WHAT YOU WILL DO:
Once you reach the line containing "reaction InH3 +" in the data below, restate each line word for word up to and including the one containing "reaction RuCp2 +".

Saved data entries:
{"compound": "gas-phase reaction Cu(Me-amd)2 + H2O → Cu(OH)(Me-amd) + HMe-amd", "system": "Me-amd: N,N'-dimethylacetamidinato", "method": "transition-state theory on r2SCAN-D4//PBE0-D3(BJ)", "remark": "not checked against measurements; the saddle lies below the separated products; the reactants first form a complex; the barrier from the reactants' complex may be much higher", "log10 of the rate per molecule in s⁻¹ under 100 Pa of the co-reactant (200 °C)": 3.0, "log10 of the rate per molecule in s⁻¹ under 100 Pa of the co-reactant (300 °C)": 2.9, "log10 of the rate per molecule in s⁻¹ under 100 Pa of the co-reactant (400 °C)": 2.8}
{"compound": "the gas-phase reaction Ti(NEtMe)4 + HF → TiF(NEtMe)3 + HNEtMe", "method": "transition-state theory on ωB97M(2)//PBE0-D3(BJ)", "remark": "not checked against measurements; the reactants first form a complex; the barrier from the reactants' complex may be much higher", "log10 of the rate per molecule in s⁻¹ under 100 Pa of the co-reactant (200 °C)": 5.7, "log10 of the rate per molecule in s⁻¹ under 100 Pa of the co-reactant (300 °C)": 5.0, "log10 of the rate per molecule in s⁻¹ under 100 Pa of the co-reactant (400 °C)": 4.5}
{"compound": "gas-phase reaction Co(acac)(cod) + H2 → CoH(cod) + Hacac", "system": "acac: acetylacetonato, cod: 1,5-cyclooctadiene", "method": "transition-state theory on ωB97M(2)//PBE0-D3(BJ)", "remark": "not checked against measurements; the saddle lies below the separated products; a ground state's spin is unsure; oxidative addition wasn't searched", "log10 of the rate per molecule in s⁻¹ under 100 Pa of the co-reactant (200 °C)": -10.3, "log10 of the rate per molecule in s⁻¹ under 100 Pa of the co-reactant (300 °C)": -6.6, "log10 of the rate per molecule in s⁻¹ under 100 Pa of the co-reactant (400 °C)": -4.7}
{"compound": "gas-phase reaction InMe2(dmp) + NH3 → InMe(NH2)(dmp) + CH4", "system": "dmp: 3-dimethylaminopropyl", "method": "transition-state theory on ωB97M(2)//PBE0-D3(BJ)", "remark": "not checked against measurements; the barrier from the reactants' complex may be much higher", "log10 of the rate per molecule in s⁻¹ under 100 Pa of the co-reactant (200 °C)": -9.2, "log10 of the rate per molecule in s⁻¹ under 100 Pa of the co-reactant (300 °C)": -7.2, "log10 of the rate per molecule in s⁻¹ under 100 Pa of the co-reactant (400 °C)": -5.7}
{"compound": "the gas-phase reaction TaBr5 + H2O → TaBr4(OH) + HBr", "method": "transition-state theory on PBE0-D3(BJ)", "remark": "not checked against measurements; the barrier from the reactants' complex may be much higher", "log10 of the rate per molecule in s⁻¹ under 100 Pa of the co-reactant (200 °C)": 1.3, "log10 of the rate per molecule in s⁻¹ under 100 Pa of the co-reactant (300 °C)": 1.6, "log10 of the rate per molecule in s⁻¹ under 100 Pa of the co-reactant (400 °C)": 1.8}
{"compound": "gas-phase reaction CoI2 + SiH4 → CoHI + SiH3I", "method": "transition-state theory on r2SCAN-D4//PBE0-D3(BJ)", "remark": "not checked against measurements; the saddle lies below the separated products; spin-orbit coupling is treated only roughly; oxidative addition wasn't searched", "log10 of the rate per molecule in s⁻¹ under 100 Pa of the co-reactant (200 °C)": -4.5, "log10 of the rate per molecule in s⁻¹ under 100 Pa of the co-reactant (300 °C)": -2.4, "log10 of the rate per molecule in s⁻¹ under 100 Pa of the co-reactant (400 °C)": -1.4}
{"compound": "gas-phase reaction SiMe3Cl + H2O → SiMe3(OH) + HCl", "method": "transition-state theory on ωB97M-V//PBE0-D3(BJ)", "remark": "not checked against measurements; the barrier from the reactants' complex may be much higher", "log10 of the rate per molecule in s⁻¹ under 100 Pa of the co-reactant (200 °C)": -8.8, "log10 of the rate per molecule in s⁻¹ under 100 Pa of the co-reactant (300 °C)": -6.8, "log10 of the rate per molecule in s⁻¹ under 100 Pa of the co-reactant (400 °C)": -5.4}
{"compound": "gas-phase reaction SiEt4 + NH3 → SiEt3(NH2) + C2H6", "method": "transition-state theory on PBE0-D3(BJ)", "remark": "not checked against measurements; the barrier from the reactants' complex may be much higher", "log10 of the rate per molecule in s⁻¹ under 100 Pa of the co-reactant (200 °C)": -21.2, "log10 of the rate per molecule in s⁻¹ under 100 Pa of the co-reactant (300 °C)": -16.9, "log10 of the rate per molecule in s⁻¹ under 100 Pa of the co-reactant (400 °C)": -13.9}
{"compound": "gas-phase reaction Sb(NMe2)3 + H2O → Sb(NMe2)2(OH) + HNMe2", "method": "transition-state theory on r2SCAN-D4//PBE0-D3(BJ)", "remark": "not checked against measurements; the barrier from the reactants' complex may be much higher", "log10 of the rate per molecule in s⁻¹ under 100 Pa of the co-reactant (200 °C)": 1.4, "log10 of the rate per molecule in s⁻¹ under 100 Pa of the co-reactant (300 °C)": 1.6, "log10 of the rate per molecule in s⁻¹ under 100 Pa of the co-reactant (400 °C)": 1.7}
{"compound": "gas-phase reaction TaBr5 + SiH4 → TaHBr4 + SiH3Br", "method": "transition-state theory on r2SCAN-D4//PBE0-D3(BJ)", "remark": "not checked against measurements", "log10 of the rate per molecule in s⁻¹ under 100 Pa of the co-reactant (200 °C)": -5.1, "log10 of the rate per molecule in s⁻¹ under 100 Pa of the co-reactant (300 °C)": -3.7, "log10 of the rate per molecule in s⁻¹ under 100 Pa of the co-reactant (400 °C)": -2.7}
{"compound": "the gas-phase reaction Zn(NMe2)2 + H2S → Zn(NMe2)(SH) + HNMe2", "method": "transition-state theory on PBE0-D3(BJ)", "remark": "not checked against measurements; the reactants first form a complex; the barrier from the reactants' complex may be much higher", "log10 of the rate per molecule in s⁻¹ under 100 Pa of the co-reactant (200 °C)": 5.2, "log10 of the rate per molecule in s⁻¹ under 100 Pa of the co-reactant (300 °C)": 4.8, "log10 of the rate per molecule in s⁻¹ under 100 Pa of the co-reactant (400 °C)": 4.5}
{"compound": "the gas-phase reaction Al(OEt)3 + NH3 → Al(NH2)(OEt)2 + EtOH", "method": "transition-state theory on r2SCAN-D4//PBE0-D3(BJ)", "remark": "not checked against measurements; the saddle lies below the separated products; the reactants first form a complex; the barrier from the reactants' complex may be much higher", "log10 of the rate per molecule in s⁻¹ under 100 Pa of the co-reactant (200 °C)": 3.8, "log10 of the rate per molecule in s⁻¹ under 100 Pa of the co-reactant (300 °C)": 4.7, "log10 of the rate per molecule in s⁻¹ under 100 Pa of the co-reactant (400 °C)": 5.3}
{"compound": "the gas-phase reaction Ba(dmap)2 + H2O → Ba(OH)(dmap) + Hdmap", "system": "dmap: 1-dimethylamino-2-propoxo", "method": "transition-state theory on r2SCAN-D4//PBE0-D3(BJ)", "remark": "not checked against measurements; the saddle lies below the separated products; the reactants first form a complex; the barrier from the reactants' complex may be much higher; at the collision or kT/h limit", "log10 of the rate per molecule in s⁻¹ under 100 Pa of the co-reactant (400 °C)": 6.9}
{"compound": "the gas-phase reaction Si(NCO)4 + HF → SiF(NCO)3 + HNCO", "method": "transition-state theory on r2SCAN-D4//PBE0-D3(BJ)", "remark": "not checked against measurements; the barrier from the reactants' complex may be much higher", "log10 of the rate per molecule in s⁻¹ under 100 Pa of the co-reactant (200 °C)": -7.0, "log10 of the rate per molecule in s⁻¹ under 100 Pa of the co-reactant (300 °C)": -5.4, "log10 of the rate per molecule in s⁻¹ under 100 Pa of the co-reactant (400 °C)": -4.2}
{"compound": "gas-phase reaction SiH3Me + H2O → SiH2Me(OH) + H2", "method": "transition-state theory on PBE0-D3(BJ)", "remark": "not checked against measurements; the barrier from the reactants' complex may be much higher", "log10 of the rate per molecule in s⁻¹ under 100 Pa of the co-reactant (200 °C)": -12.5, "log10 of the rate per molecule in s⁻¹ under 100 Pa of the co-reactant (300 °C)": -9.7, "log10 of the rate per molecule in s⁻¹ under 100 Pa of the co-reactant (400 °C)": -7.8}
{"compound": "the gas-phase reaction MoO2Cl2 + HF → MoO2FCl + HCl", "method": "transition-state theory on r2SCAN-D4//PBE0-D3(BJ)", "remark": "not checked against measurements; the barrier from the reactants' complex may be much higher", "log10 of the rate per molecule in s⁻¹ under 100 Pa of the co-reactant (200 °C)": -0.6, "log10 of the rate per molecule in s⁻¹ under 100 Pa of the co-reactant (300 °C)": 0.0, "log10 of the rate per molecule in s⁻¹ under 100 Pa of the co-reactant (400 °C)": 0.4}
{"compound": "gas-phase reaction InH3 + H2S → InH2(SH) + H2", "method": "transition-state theory on CCSD(T)//PBE0-D3(BJ)", "remark": "not checked against measurements; the barrier from the reactants' complex may be much higher", "log10 of the rate per molecule in s⁻¹ under 100 Pa of the co-reactant (200 °C)": -0.7, "log10 of the rate per molecule in s⁻¹ under 100 Pa of the co-reactant (300 °C)": 0.1, "log10 of the rate per molecule in s⁻¹ under 100 Pa of the co-reactant (400 °C)": 0.7}
{"compound": "gas-phase reaction MgEt2 + H2O → MgEt(OH) + C2H6", "method": "transition-state theory on r2SCAN-D4//PBE0-D3(BJ)", "remark": "not checked against measurements; the reactants first form a complex; the barrier from the reactants' complex may be much higher", "log10 of the rate per molecule in s⁻¹ under 100 Pa of the co-reactant (400 °C)": 6.9}
{"compound": "gas-phase reaction Sb(SiMe3)3 + NH3 → Sb(SiMe3)2(NH2) + SiHMe3", "method": "transition-state theory on CCSD(T)//PBE0-D3(BJ)", "remark": "not checked against measurements; the barrier from the reactants' complex may be much higher", "log10 of the rate per molecule in s⁻¹ under 100 Pa of the co-reactant (200 °C)": -24.1, "log10 of the rate per molecule in s⁻¹ under 100 Pa of the co-reactant (300 °C)": -19.4, "log10 of the rate per molecule in s⁻¹ under 100 Pa of the co-reactant (400 °C)": -16.1}
{"compound": "gas-phase reaction RuCp2 + HF → RuCpF + CpH", "method": "transition-state theory on r2SCAN-D4//PBE0-D3(BJ)", "remark": "not checked against measurements; the saddle lies below the separated products; the barrier from the reactants' complex may be much higher", "log10 of the rate per molecule in s⁻¹ under 100 Pa of the co-reactant (200 °C)": -16.0, "log10 of the rate per molecule in s⁻¹ under 100 Pa of the co-reactant (300 °C)": -11.5, "log10 of the rate per molecule in s⁻¹ under 100 Pa of the co-reactant (400 °C)": -8.4}
{"compound": "gas-phase reaction CoCl2(tmeda) + H2 → CoHCl(tmeda) + HCl", "system": "tmeda: tetramethylethylenediamine", "method": "transition-state theory on r2SCAN-D4//ωB97M-V", "remark": "not checked against measurements; the saddle lies below the separated products; oxidative addition wasn't searched", "log10 of the rate per molecule in s⁻¹ under 100 Pa of the co-reactant (200 °C)": -10.0, "log10 of the rate per molecule in s⁻¹ under 100 Pa of the co-reactant (300 °C)": -6.7, "log10 of the rate per molecule in s⁻¹ under 100 Pa of the co-reactant (400 °C)": -4.5}
{"compound": "gas-phase reaction TiCp(NMe2)3 + HF → TiCpF(NMe2)2 + HNMe2", "method": "transition-state theory on ωB97M(2)//PBE0-D3(BJ)", "remark": "not checked against measurements; the reactants first form a complex; the barrier from the reactants' complex may be much higher", "log10 of the rate per molecule in s⁻¹ under 100 Pa of the co-reactant (200 °C)": 4.8, "log10 of the rate per molecule in s⁻¹ under 100 Pa of the co-reactant (300 °C)": 4.2, "log10 of the rate per molecule in s⁻¹ under 100 Pa of the co-reactant (400 °C)": 3.8}
{"compound": "gas-phase reaction RhF3 + NH3 → RhF2(NH2) + HF", "method": "transition-state theory on ωB97M(2)//ωB97M-V", "remark": "not checked against measurements; the saddle lies below the separated products; a ground state's spin is unsure; the reactants first form a complex; the barrier from the reactants' complex may be much higher", "log10 of the rate per molecule in s⁻¹ under 100 Pa of the co-reactant (400 °C)": 6.7}
{"compound": "gas-phase reaction SiHMe(OEt)2 + H2O → SiMe(OH)(OEt)2 + H2", "method": "transition-state theory on r2SCAN-D4//PBE0-D3(BJ)", "remark": "not checked against measurements; the barrier from the reactants' complex may be much higher", "log10 of the rate per molecule in s⁻¹ under 100 Pa of the co-reactant (200 °C)": -10.9, "log10 of the rate per molecule in s⁻¹ under 100 Pa of the co-reactant (300 °C)": -8.7, "log10 of the rate per molecule in s⁻¹ under 100 Pa of the co-reactant (400 °C)": -7.1}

ANSWER SPACE:
{"compound": "gas-phase reaction InH3 + H2S → InH2(SH) + H2", "method": "transition-state theory on CCSD(T)//PBE0-D3(BJ)", "remark": "not checked against measurements; the barrier from the reactants' complex may be much higher", "log10 of the rate per molecule in s⁻¹ under 100 Pa of the co-reactant (200 °C)": -0.7, "log10 of the rate per molecule in s⁻¹ under 100 Pa of the co-reactant (300 °C)": 0.1, "log10 of the rate per molecule in s⁻¹ under 100 Pa of the co-reactant (400 °C)": 0.7}
{"compound": "gas-phase reaction MgEt2 + H2O → MgEt(OH) + C2H6", "method": "transition-state theory on r2SCAN-D4//PBE0-D3(BJ)", "remark": "not checked against measurements; the reactants first form a complex; the barrier from the reactants' complex may be much higher", "log10 of the rate per molecule in s⁻¹ under 100 Pa of the co-reactant (400 °C)": 6.9}
{"compound": "gas-phase reaction Sb(SiMe3)3 + NH3 → Sb(SiMe3)2(NH2) + SiHMe3", "method": "transition-state theory on CCSD(T)//PBE0-D3(BJ)", "remark": "not checked against measurements; the barrier from the reactants' complex may be much higher", "log10 of the rate per molecule in s⁻¹ under 100 Pa of the co-reactant (200 °C)": -24.1, "log10 of the rate per molecule in s⁻¹ under 100 Pa of the co-reactant (300 °C)": -19.4, "log10 of the rate per molecule in s⁻¹ under 100 Pa of the co-reactant (400 °C)": -16.1}
{"compound": "gas-phase reaction RuCp2 + HF → RuCpF + CpH", "method": "transition-state theory on r2SCAN-D4//PBE0-D3(BJ)", "remark": "not checked against measurements; the saddle lies below the separated products; the barrier from the reactants' complex may be much higher", "log10 of the rate per molecule in s⁻¹ under 100 Pa of the co-reactant (200 °C)": -16.0, "log10 of the rate per molecule in s⁻¹ under 100 Pa of the co-reactant (300 °C)": -11.5, "log10 of the rate per molecule in s⁻¹ under 100 Pa of the co-reactant (400 °C)": -8.4}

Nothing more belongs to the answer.